TASK ITEM - Retype all of the records shown beneath this task, exactly as they stand.
[RECORDS SHOWN Boundary: Start]
Relaxed surfaces of La2Sr29O32 (Cmmm)

Miller indices refer to the conventional cell with roughly a = 10.3 Å, b = 20.6 Å, c = 10.3 Å. A slab's termination, or an adsorbate's site, needn't be the most stable one. Unless it was free, the lattice is the bulk crystal's, which may come from another functional.

A (010) slab (2 La, 32 O and 29 Sr atoms), relaxed in r2SCAN with the first 32 atoms held:
63
Lattice="10.3301 0 0 0 10.3283 0 0 0 23.4698" pbc="T T F"
Sr 0 0 10.414
O 2.606 0 10.475
Sr 5.165 0 10.517
O 7.724 0 10.475
O 0 2.582 10.494
Sr 2.563 2.582 10.494
O 5.165 2.582 10.494
Sr 7.767 2.582 10.494
O 2.606 5.164 10.513
Sr 5.165 5.164 10.471
O 7.724 5.164 10.513
O 0 7.746 10.494
Sr 2.563 7.746 10.494
O 5.165 7.746 10.494
Sr 7.767 7.746 10.494
Sr 0 5.164 10.574
O 0 0 12.825
Sr 2.492 0 13.091
O 5.165 0 13.131
Sr 7.838 0 13.091
Sr 0 2.483 13.102
O 2.579 2.576 13.082
Sr 5.165 2.586 13.058
O 7.751 2.576 13.082
Sr 2.592 5.164 13.068
O 5.165 5.164 13.091
Sr 7.738 5.164 13.068
Sr 5.165 7.742 13.058
Sr 0 7.846 13.102
O 2.579 7.753 13.082
O 7.751 7.753 13.082
O 0 5.164 13.167
O 0 0 7.932
Sr 2.592 0 7.944
Sr 7.738 0 7.944
Sr 0 2.593 7.948
Sr 0 7.735 7.948
O 5.165 0 8.013
O 2.58 2.589 8.012
Sr 5.165 2.578 7.965
O 7.75 2.589 8.012
Sr 2.577 5.164 7.969
O 5.165 5.164 8.01
Sr 7.753 5.164 7.969
O 2.58 7.739 8.012
O 7.75 7.739 8.012
Sr 5.165 7.75 7.965
O 0 5.164 8.061
O 2.882 0 15.516
O 7.448 0 15.516
O 0 2.88 15.525
O 0 7.448 15.525
La 5.165 0 15.586
Sr 2.486 2.483 15.619
O 5.165 2.527 15.566
Sr 7.844 2.483 15.619
La 0 5.164 15.607
O 2.531 5.164 15.573
Sr 5.165 5.164 15.609
O 7.799 5.164 15.573
Sr 2.486 7.845 15.619
O 5.165 7.801 15.566
Sr 7.844 7.845 15.619

A (010) slab (2 La, 32 O and 29 Sr atoms), relaxed in r2SCAN with the first 31 atoms held:
63
Lattice="10.3301 0 0 0 10.3283 0 0 0 23.7007" pbc="T T F"
O 0 0 10.231
Sr 2.492 0 10.497
O 5.165 0 10.537
Sr 7.838 0 10.497
Sr 0 2.483 10.508
O 2.579 2.576 10.488
Sr 5.165 2.586 10.464
O 7.751 2.576 10.488
Sr 2.592 5.164 10.474
O 5.165 5.164 10.497
Sr 7.738 5.164 10.474
Sr 5.165 7.742 10.464
Sr 0 7.846 10.508
O 2.579 7.753 10.488
O 7.751 7.753 10.488
O 0 5.164 10.574
O 2.832 0 13.056
La 5.165 0 13.056
O 7.498 0 13.056
Sr 2.513 2.512 13.056
O 5.165 2.535 13.056
Sr 7.817 2.512 13.056
O 0 2.824 13.056
La 0 5.164 13.056
O 2.546 5.164 13.056
Sr 5.165 5.164 13.056
O 7.784 5.164 13.056
O 0 7.504 13.056
Sr 2.513 7.816 13.056
O 5.165 7.793 13.056
Sr 7.817 7.816 13.056
Sr 0 0 7.85
Sr 5.165 5.164 7.931
O 2.605 0 7.99
Sr 5.165 0 7.965
O 7.725 0 7.99
O 0 2.608 7.998
Sr 2.572 2.574 7.951
O 5.165 2.589 8.002
Sr 7.758 2.574 7.951
Sr 0 5.164 7.983
O 2.586 5.164 8.01
O 7.744 5.164 8.01
O 0 7.721 7.998
O 5.165 7.74 8.002
Sr 2.572 7.754 7.951
Sr 7.758 7.754 7.951
O 5.165 0 15.476
O 2.584 2.583 15.525
O 7.746 2.583 15.525
O 0 5.164 15.478
O 5.165 5.164 15.526
O 2.584 7.745 15.525
O 7.746 7.745 15.525
Sr 2.482 0 15.57
Sr 7.848 0 15.57
Sr 0 2.481 15.571
Sr 5.165 2.58 15.598
Sr 2.582 5.164 15.599
Sr 7.748 5.164 15.599
Sr 5.165 7.748 15.598
Sr 0 7.847 15.571
O 0 0 15.873

A (001) slab (2 La, 32 O and 29 Sr atoms), relaxed in r2SCAN with the first 32 atoms held:
63
Lattice="10.3283 0 0 -5.1642 10.3121 0 0 0 23.4777" pbc="T T F"
La 0 0 10.493
O 2.535 0 10.493
Sr 5.164 0 10.493
O 7.793 0 10.493
O 0 2.519 10.493
Sr 2.586 2.592 10.493
O 5.164 2.559 10.493
Sr 7.742 2.592 10.493
Sr 0 5.133 10.493
O -2.582 5.156 10.493
O 2.582 5.156 10.493
Sr 5.164 5.179 10.493
Sr -2.578 7.721 10.493
Sr 2.578 7.721 10.493
O 0 7.754 10.493
O 5.164 7.793 10.493
O 0 0 12.825
Sr 2.512 0 13.144
O 5.164 0 13.112
Sr 7.816 0 13.144
O 2.576 2.568 13.079
Sr 5.164 2.582 13.066
O 7.753 2.568 13.079
O 5.164 5.137 13.051
Sr -2.582 5.156 13.094
O 0 5.175 13.051
Sr 2.582 5.156 13.094
O -2.588 7.744 13.079
Sr 0 7.73 13.066
O 2.588 7.744 13.079
Sr 0 2.559 13.165
Sr 5.164 7.754 13.165
Sr 2.616 0 7.931
Sr 7.712 0 7.931
Sr 0 2.601 7.92
Sr 5.164 7.711 7.92
O 0 0 8.045
O 5.164 0 7.999
O 2.575 2.57 7.98
Sr 5.164 2.593 7.963
O 7.754 2.57 7.98
O 0 5.146 7.987
Sr -2.582 5.156 7.954
Sr 2.582 5.156 7.954
O 5.164 5.166 7.987
O -2.59 7.742 7.98
Sr 0 7.72 7.963
O 2.59 7.742 7.98
O 2.867 0 15.517
O 7.461 0 15.517
O 5.164 2.457 15.547
O 0 2.889 15.515
O 5.164 7.423 15.515
O 0 7.855 15.547
La 5.164 0 15.64
Sr 5.164 5.04 15.644
O -2.582 5.156 15.554
O 2.582 5.156 15.554
Sr 0 5.272 15.644
Sr 2.423 2.526 15.668
Sr 7.906 2.526 15.668
Sr -2.741 7.786 15.668
Sr 2.741 7.786 15.668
[RECORDS SHOWN Boundary: End]
WRITTEN RESPONSE -
Relaxed surfaces of La2Sr29O32 (Cmmm)

Miller indices refer to the conventional cell with roughly a = 10.3 Å, b = 20.6 Å, c = 10.3 Å. A slab's termination, or an adsorbate's site, needn't be the most stable one. Unless it was free, the lattice is the bulk crystal's, which may come from another functional.

A (010) slab (2 La, 32 O and 29 Sr atoms), relaxed in r2SCAN with the first 32 atoms held:
63
Lattice="10.3301 0 0 0 10.3283 0 0 0 23.4698" pbc="T T F"
Sr 0 0 10.414
O 2.606 0 10.475
Sr 5.165 0 10.517
O 7.724 0 10.475
O 0 2.582 10.494
Sr 2.563 2.582 10.494
O 5.165 2.582 10.494
Sr 7.767 2.582 10.494
O 2.606 5.164 10.513
Sr 5.165 5.164 10.471
O 7.724 5.164 10.513
O 0 7.746 10.494
Sr 2.563 7.746 10.494
O 5.165 7.746 10.494
Sr 7.767 7.746 10.494
Sr 0 5.164 10.574
O 0 0 12.825
Sr 2.492 0 13.091
O 5.165 0 13.131
Sr 7.838 0 13.091
Sr 0 2.483 13.102
O 2.579 2.576 13.082
Sr 5.165 2.586 13.058
O 7.751 2.576 13.082
Sr 2.592 5.164 13.068
O 5.165 5.164 13.091
Sr 7.738 5.164 13.068
Sr 5.165 7.742 13.058
Sr 0 7.846 13.102
O 2.579 7.753 13.082
O 7.751 7.753 13.082
O 0 5.164 13.167
O 0 0 7.932
Sr 2.592 0 7.944
Sr 7.738 0 7.944
Sr 0 2.593 7.948
Sr 0 7.735 7.948
O 5.165 0 8.013
O 2.58 2.589 8.012
Sr 5.165 2.578 7.965
O 7.75 2.589 8.012
Sr 2.577 5.164 7.969
O 5.165 5.164 8.01
Sr 7.753 5.164 7.969
O 2.58 7.739 8.012
O 7.75 7.739 8.012
Sr 5.165 7.75 7.965
O 0 5.164 8.061
O 2.882 0 15.516
O 7.448 0 15.516
O 0 2.88 15.525
O 0 7.448 15.525
La 5.165 0 15.586
Sr 2.486 2.483 15.619
O 5.165 2.527 15.566
Sr 7.844 2.483 15.619
La 0 5.164 15.607
O 2.531 5.164 15.573
Sr 5.165 5.164 15.609
O 7.799 5.164 15.573
Sr 2.486 7.845 15.619
O 5.165 7.801 15.566
Sr 7.844 7.845 15.619

A (010) slab (2 La, 32 O and 29 Sr atoms), relaxed in r2SCAN with the first 31 atoms held:
63
Lattice="10.3301 0 0 0 10.3283 0 0 0 23.7007" pbc="T T F"
O 0 0 10.231
Sr 2.492 0 10.497
O 5.165 0 10.537
Sr 7.838 0 10.497
Sr 0 2.483 10.508
O 2.579 2.576 10.488
Sr 5.165 2.586 10.464
O 7.751 2.576 10.488
Sr 2.592 5.164 10.474
O 5.165 5.164 10.497
Sr 7.738 5.164 10.474
Sr 5.165 7.742 10.464
Sr 0 7.846 10.508
O 2.579 7.753 10.488
O 7.751 7.753 10.488
O 0 5.164 10.574
O 2.832 0 13.056
La 5.165 0 13.056
O 7.498 0 13.056
Sr 2.513 2.512 13.056
O 5.165 2.535 13.056
Sr 7.817 2.512 13.056
O 0 2.824 13.056
La 0 5.164 13.056
O 2.546 5.164 13.056
Sr 5.165 5.164 13.056
O 7.784 5.164 13.056
O 0 7.504 13.056
Sr 2.513 7.816 13.056
O 5.165 7.793 13.056
Sr 7.817 7.816 13.056
Sr 0 0 7.85
Sr 5.165 5.164 7.931
O 2.605 0 7.99
Sr 5.165 0 7.965
O 7.725 0 7.99
O 0 2.608 7.998
Sr 2.572 2.574 7.951
O 5.165 2.589 8.002
Sr 7.758 2.574 7.951
Sr 0 5.164 7.983
O 2.586 5.164 8.01
O 7.744 5.164 8.01
O 0 7.721 7.998
O 5.165 7.74 8.002
Sr 2.572 7.754 7.951
Sr 7.758 7.754 7.951
O 5.165 0 15.476
O 2.584 2.583 15.525
O 7.746 2.583 15.525
O 0 5.164 15.478
O 5.165 5.164 15.526
O 2.584 7.745 15.525
O 7.746 7.745 15.525
Sr 2.482 0 15.57
Sr 7.848 0 15.57
Sr 0 2.481 15.571
Sr 5.165 2.58 15.598
Sr 2.582 5.164 15.599
Sr 7.748 5.164 15.599
Sr 5.165 7.748 15.598
Sr 0 7.847 15.571
O 0 0 15.873

A (001) slab (2 La, 32 O and 29 Sr atoms), relaxed in r2SCAN with the first 32 atoms held:
63
Lattice="10.3283 0 0 -5.1642 10.3121 0 0 0 23.4777" pbc="T T F"
La 0 0 10.493
O 2.535 0 10.493
Sr 5.164 0 10.493
O 7.793 0 10.493
O 0 2.519 10.493
Sr 2.586 2.592 10.493
O 5.164 2.559 10.493
Sr 7.742 2.592 10.493
Sr 0 5.133 10.493
O -2.582 5.156 10.493
O 2.582 5.156 10.493
Sr 5.164 5.179 10.493
Sr -2.578 7.721 10.493
Sr 2.578 7.721 10.493
O 0 7.754 10.493
O 5.164 7.793 10.493
O 0 0 12.825
Sr 2.512 0 13.144
O 5.164 0 13.112
Sr 7.816 0 13.144
O 2.576 2.568 13.079
Sr 5.164 2.582 13.066
O 7.753 2.568 13.079
O 5.164 5.137 13.051
Sr -2.582 5.156 13.094
O 0 5.175 13.051
Sr 2.582 5.156 13.094
O -2.588 7.744 13.079
Sr 0 7.73 13.066
O 2.588 7.744 13.079
Sr 0 2.559 13.165
Sr 5.164 7.754 13.165
Sr 2.616 0 7.931
Sr 7.712 0 7.931
Sr 0 2.601 7.92
Sr 5.164 7.711 7.92
O 0 0 8.045
O 5.164 0 7.999
O 2.575 2.57 7.98
Sr 5.164 2.593 7.963
O 7.754 2.57 7.98
O 0 5.146 7.987
Sr -2.582 5.156 7.954
Sr 2.582 5.156 7.954
O 5.164 5.166 7.987
O -2.59 7.742 7.98
Sr 0 7.72 7.963
O 2.59 7.742 7.98
O 2.867 0 15.517
O 7.461 0 15.517
O 5.164 2.457 15.547
O 0 2.889 15.515
O 5.164 7.423 15.515
O 0 7.855 15.547
La 5.164 0 15.64
Sr 5.164 5.04 15.644
O -2.582 5.156 15.554
O 2.582 5.156 15.554
Sr 0 5.272 15.644
Sr 2.423 2.526 15.668
Sr 7.906 2.526 15.668
Sr -2.741 7.786 15.668
Sr 2.741 7.786 15.668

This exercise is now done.